▸ Exercise aim: Your answer should consist only of the lines from the line containing "When Mo₆V₃Hf (#2)" through the last line below, each repeated exactly.

▸ Task input:

Estimates, from a fitted model

Columns: ML-estimated band gap E_g [eV]; ML-estimated mean atomic volume [Å³ per atom]; ML-estimated total thermal conductivity [W/mK]; ML-estimated high-frequency dielectric constant; ML-estimated melting temperature [K]
BBr2, 4.63 28.6 2.8 3.33 377
Cu₀.₉Fe₀.₁O, 1.59 10.76 3.9 7.5 1278
GeKS₄Sm, 3.10 25.7 1.2 4.90 1271
B₆BrCs₃O₁₀, 6.37 15.16 1.6 2.50 1127
GaH₉C₃, 5.70 10.19 2.6 2.59 293
Mo3Te2I10Se7, 1.20 34.1 0.72 8.1 636
AlBaCl₆Na, 7.18 27.4 0.9 2.67 821
Ge₃O₆S₆Tm₄, 3.19 17.54 2.3 4.84 1479
BaLi₂O₂, 5.15 13.86 2.8 3.42 1635
Cs3CuTeSe9, 1.39 32.8 0.44 6.0 780
OsS₁.₅Se₀.₅, 1.71 15.51 14 13.9 1806
ZnIn4As4S, 0.76 26.4 5.0 10.3 1288
GeLi₂MnS₆Zn, 2.81 20.5 2.3 4.82 1110
Cu₄O₁₇S₅, 3.13 11.96 2.1 2.96 701
K8SnS6, 2.70 30.0 1.2 3.32 1089
Gd₁.₁₅Sc₀.₈₅Se₃, 1.18 24.3 1.2 8.7 1729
Properties predicted by machine learning for materials that may not exist (not first-principles results):

When Al₃MnN₄ (#8) is calculated with ML-r2SCAN, the bulk modulus K is 194 GPa.

When a-Ga₁₁Ge₁₃Te₇₆ is calculated with an ML model of a learned potential, the dens. is 5.38 g/cm^3.

When tungsten at the niobium position (WNb) in NbAg₃Se₂S₂ (#35) is calculated with ML-r2SCAN+rVV10 with HSE06 band edges (remark: further charges may be stable), the charge-state transition level (+1/0) referenced to the VBM is 1.09 eV.

When a-(Al₂O₃)₀.₂₉₁(BaO)₀.₃₄(P₂O₅)₀.₁₂₈(SiO₂)₀.₂₄₁ is calculated with ML-r2SCAN with HSE06's shift (remark: a learned potential made the glass; this method failed a lab check), the predicted Eg (Tauc) is 6.34 eV.

We ran ML-HSE06+SOC on the AlGaN (87.5% Al)/In₀.₁₈₇₅Al₀.₃₇₅Ga₀.₄₃₇₅N heterojunction, (0001) orientation, at the in-plane lattice constant of AlN (remark: this method failed a lab check) and found that its conduction-band edge of the second layer above that of the first layer is -1.36 eV.

When Sr6CaMgZn2 (P4/mmm) is calculated with ML-r2SCAN, the shear elastic modulus is 10.7 GPa.

When the interchange of one Sn atom and one Se atom in SiSn₃Se₆S₂ (#140) (charge: 0) is calculated with ML-r2SCAN+rVV10, the total energy change on exchanging the positions of two nearby atoms is 2.87 eV.

We ran ML-r2SCAN+rVV10 on GaCuS₂ (#115) and found that its bulk modulus K is 90 GPa.

When Be₄ZnO₅ (#82) is calculated with ML-DD-RSH-CAM with spin-orbit coupling, the predicted band gap is 8.88 eV.

We ran ML-r2SCAN+rVV10 on a PtSeCl₂(110) slab (#2) and found that its ionization potential is 6.89 eV.

We ran ML-r2SCAN+rVV10 with HSE06 band edges on P4̄m2 Ga₂AsP (100) [zincblende (110)] on a P4̄3m Cu₃VSe₄ (100) substrate and found that its valence-band edge of the film above that of the substrate is 0.20 eV.

We ran ML-HSE06 on a-Ga₁₇Te₁₀Se₇₃ (remark: a learned potential made the glass) and found that its predicted Eg excluding tail states is 1.68 eV.

We ran ML-r2SCAN+rVV10 with HSE06 band edges on the Ta (110)/MgAl₂O₄ (001) interface and found that its electron Schottky barrier is 2.70 eV.

When the (100) surface of Pd5Os3 (C2/c) is calculated with ML-r2SCAN, the electron work function is 4.81 eV.

When Mo₆V₃Hf (#2) is calculated with ML-r2SCAN, the predicted band gap is 0.00 eV.

When PuTa₄₉Si₂₃TcB₄ (#65) is calculated with ML-r2SCAN, the shear elastic modulus is 127 GPa.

Co5Ta3Sc2Si10 (F-43m) / ML-r²SCAN (remark: without LO-TO splitting) / highest-frequency Γ mode without LO–TO splitting: 473 cm-1
Sr2BaGe3CO11 (P1) / ML-r²SCAN0 (remark: without LO-TO splitting) / highest-frequency Γ mode without LO–TO splitting: 1303 cm-1
Sr2EuSnH4Cl4 (P4mm) / ML-r²SCAN+D4 (remark: without LO-TO splitting) / highest-frequency Γ mode without LO–TO splitting: 1306 cm-1
AlSbTeS2 (Cmc21) / ML-r²SCAN (remark: without LO-TO splitting) / highest-frequency Γ mode without LO–TO splitting: 469 cm-1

▸ Solved exercise:
When Mo₆V₃Hf (#2) is calculated with ML-r2SCAN, the predicted band gap is 0.00 eV.

When PuTa₄₉Si₂₃TcB₄ (#65) is calculated with ML-r2SCAN, the shear elastic modulus is 127 GPa.

Co5Ta3Sc2Si10 (F-43m) / ML-r²SCAN (remark: without LO-TO splitting) / highest-frequency Γ mode without LO–TO splitting: 473 cm-1
Sr2BaGe3CO11 (P1) / ML-r²SCAN0 (remark: without LO-TO splitting) / highest-frequency Γ mode without LO–TO splitting: 1303 cm-1
Sr2EuSnH4Cl4 (P4mm) / ML-r²SCAN+D4 (remark: without LO-TO splitting) / highest-frequency Γ mode without LO–TO splitting: 1306 cm-1
AlSbTeS2 (Cmc21) / ML-r²SCAN (remark: without LO-TO splitting) / highest-frequency Γ mode without LO–TO splitting: 469 cm-1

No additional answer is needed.